## Exercise prompt
Search the entries below for the word "first", then copy each line in which it is found.

## Source data
┏━━
Relaxed surfaces of BaHfF6 (R-3)

Miller indices refer to the conventional cell with roughly a = 7.5 Å, c = 7.5 Å. A slab's termination, or an adsorbate's site, needn't be the most stable one. Unless it was free, the lattice is the bulk crystal's, which may come from another functional.

A (11-20) slab (3 Ba, 18 F and 3 Hf atoms), relaxed in r2SCAN:
24
Lattice="4.9542 0 0 -1.2039 6.4556 0 0 0 26.2424" pbc="T T F"
F 0.81 2.162 7.992
F 3.308 4.04 8.202
F 1.018 5.081 8.957
Hf 1.837 3.268 9.28
Ba 0.005 0.004 9.505
F 2.734 1.49 9.638
F 0.393 2.726 10.583
F 2.836 4.099 10.841
F 0.274 5.645 11.591
F 4.047 0.554 12.005
F 1.789 1.841 12.783
Hf 2.477 0 13.121
Ba -0.602 3.228 13.121
F 1.962 4.614 13.46
F -0.296 5.902 14.237
F 3.477 0.811 14.651
F 0.915 2.357 15.401
F 3.357 3.73 15.66
F 1.016 4.966 16.604
Ba 3.745 6.452 16.737
Hf 1.913 3.188 16.962
F 2.733 1.375 17.285
F 0.443 2.416 18.04
F 2.941 4.293 18.25

A (41-50) slab (8 Ba, 48 F and 8 Hf atoms), relaxed in r2SCAN with the first 32 atoms held:
64
Lattice="7.466 0 0 -2.4887 11.3339 0 0 0 28.4571" pbc="T T F"
F 2.489 0.723 12.012
F 4.977 4.103 11.993
F 0 2.287 12.144
Hf -1.244 5.667 12.125
Ba 2.489 5.667 12.125
F 4.978 9.047 12.107
F 2.488 10.611 12.239
F 0 7.231 12.257
F 0 4.77 13.414
F 2.488 8.15 13.396
F 4.978 1.761 13.509
F 4.977 6.335 13.546
Ba 0 9.715 13.527
Hf 3.733 9.715 13.527
F 2.488 3.325 13.641
F 4.978 11.279 13.659
F 2.488 0.864 14.798
F 4.978 8.818 14.816
Ba 0 2.429 14.93
Hf 3.733 2.429 14.93
F 2.489 5.809 14.911
F 2.488 10.383 14.948
F 0 7.373 15.043
F 4.978 3.993 15.062
F 4.978 1.532 16.219
F 0 4.912 16.2
Hf 1.244 6.477 16.332
Ba 4.977 6.477 16.332
F 0 9.856 16.313
F 0 0.087 16.445
F 2.488 3.097 16.35
F 2.489 8.041 16.464
F 2.707 8.406 7.95
F -0.122 9.792 8.087
F -0.043 7.436 9.143
Hf 1.261 8.935 9.219
F 2.668 1.185 9.372
F -0.185 2.301 9.481
Ba 5.053 8.867 9.459
F 2.499 10.535 9.484
F 2.457 7.893 10.515
F -2.287 11.291 10.52
Hf 1.264 1.677 10.682
Ba 4.979 1.536 10.82
F 0.054 4.996 10.8
F 4.961 6.523 10.786
F 0.148 9.571 10.779
F 2.436 3.306 10.861
F 5.03 8.838 17.596
Ba 2.487 10.607 17.637
F -0.148 2.572 17.678
F 2.505 5.62 17.671
F -0.054 7.148 17.657
Hf -1.264 10.466 17.775
F 2.287 0.852 17.937
F 5.009 4.25 17.942
F 4.967 1.608 18.973
Ba 2.413 3.277 18.998
F 0.185 9.843 18.976
F 4.798 10.958 19.085
Hf 6.205 3.208 19.238
F 0.043 4.708 19.314
F 0.122 2.352 20.37
F 4.759 3.738 20.507

A (10-10) slab (5 Ba, 30 F and 5 Hf atoms), relaxed in r2SCAN with the first 14 atoms held:
40
Lattice="7.4198 0 0 0 7.466 0 0 0 27.4105" pbc="T T F"
F 1.511 4.977 11.989
F 3.322 0 12.184
F 4.834 2.489 12.609
F 6.296 4.977 12.66
F 0.387 0 13.085
F 2.199 2.489 13.28
Hf 3.71 1.244 13.705
Ba 3.71 4.977 13.705
F 5.221 0 14.13
F 7.032 2.488 14.326
F 2.586 0 14.801
F 1.124 4.978 14.751
F 4.097 2.489 15.227
F 5.908 4.978 15.422
F 3.454 2.352 7.985
F 4.758 5.182 8.349
F 2.279 5.086 9.023
Hf 3.755 3.786 9.34
Ba 3.64 0.005 9.545
F 5.274 2.543 9.877
F 7.037 4.863 10.137
F 1.108 0.013 10.422
F 2.498 2.576 10.419
F 4.109 4.913 10.983
F 5.915 7.433 10.999
Hf 0.002 6.192 11.527
Ba 7.404 2.533 11.611
Ba 0.016 7.421 15.799
Hf 7.418 3.763 15.884
F 1.505 2.522 16.411
F 3.311 5.042 16.427
F 6.312 2.475 16.989
F 4.922 7.379 16.992
F 0.382 5.091 17.274
F 2.146 7.412 17.533
Ba 3.78 2.483 17.866
Hf 3.665 6.168 18.071
F 5.141 4.869 18.387
F 2.662 4.773 19.062
F 3.966 0.137 19.426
┗━━
## Task answer
A (41-50) slab (8 Ba, 48 F and 8 Hf atoms), relaxed in r2SCAN with the first 32 atoms held:
A (10-10) slab (5 Ba, 30 F and 5 Hf atoms), relaxed in r2SCAN with the first 14 atoms held:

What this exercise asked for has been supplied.